Problem to work on >>
Of all the lines below, return only those starting with the line holding "[HLE16] Ba2Pb2SbSe2Br (I4/mmm): one-third" and going on through the line holding "[PBEsol] CaSnSe2 (R-3m)", exactly as written.

Stored items
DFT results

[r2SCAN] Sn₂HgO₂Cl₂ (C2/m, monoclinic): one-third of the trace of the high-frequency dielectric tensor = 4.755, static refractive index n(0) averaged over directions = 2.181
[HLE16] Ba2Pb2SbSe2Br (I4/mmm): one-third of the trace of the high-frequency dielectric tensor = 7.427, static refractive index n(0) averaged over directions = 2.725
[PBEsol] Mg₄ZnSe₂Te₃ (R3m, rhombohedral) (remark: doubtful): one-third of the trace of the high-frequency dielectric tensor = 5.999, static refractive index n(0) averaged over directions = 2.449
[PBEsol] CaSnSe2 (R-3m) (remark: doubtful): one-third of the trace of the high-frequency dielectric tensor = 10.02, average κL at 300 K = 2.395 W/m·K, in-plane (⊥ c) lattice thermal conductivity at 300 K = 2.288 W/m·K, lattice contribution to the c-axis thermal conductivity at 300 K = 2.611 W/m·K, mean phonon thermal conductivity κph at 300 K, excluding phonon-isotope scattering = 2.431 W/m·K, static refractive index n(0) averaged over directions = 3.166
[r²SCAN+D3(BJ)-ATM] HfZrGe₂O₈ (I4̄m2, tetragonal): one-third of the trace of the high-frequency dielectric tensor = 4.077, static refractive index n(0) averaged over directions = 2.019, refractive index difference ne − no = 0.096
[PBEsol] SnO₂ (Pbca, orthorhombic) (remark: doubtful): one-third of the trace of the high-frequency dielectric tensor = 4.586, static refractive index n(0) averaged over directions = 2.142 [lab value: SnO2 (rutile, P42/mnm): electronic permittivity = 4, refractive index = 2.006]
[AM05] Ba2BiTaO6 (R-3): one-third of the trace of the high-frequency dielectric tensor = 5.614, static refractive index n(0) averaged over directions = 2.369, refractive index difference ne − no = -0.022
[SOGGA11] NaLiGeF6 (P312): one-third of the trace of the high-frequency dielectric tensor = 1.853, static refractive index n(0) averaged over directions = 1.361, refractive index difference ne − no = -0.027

Answer box >>
[HLE16] Ba2Pb2SbSe2Br (I4/mmm): one-third of the trace of the high-frequency dielectric tensor = 7.427, static refractive index n(0) averaged over directions = 2.725
[PBEsol] Mg₄ZnSe₂Te₃ (R3m, rhombohedral) (remark: doubtful): one-third of the trace of the high-frequency dielectric tensor = 5.999, static refractive index n(0) averaged over directions = 2.449
[PBEsol] CaSnSe2 (R-3m) (remark: doubtful): one-third of the trace of the high-frequency dielectric tensor = 10.02, average κL at 300 K = 2.395 W/m·K, in-plane (⊥ c) lattice thermal conductivity at 300 K = 2.288 W/m·K, lattice contribution to the c-axis thermal conductivity at 300 K = 2.611 W/m·K, mean phonon thermal conductivity κph at 300 K, excluding phonon-isotope scattering = 2.431 W/m·K, static refractive index n(0) averaged over directions = 3.166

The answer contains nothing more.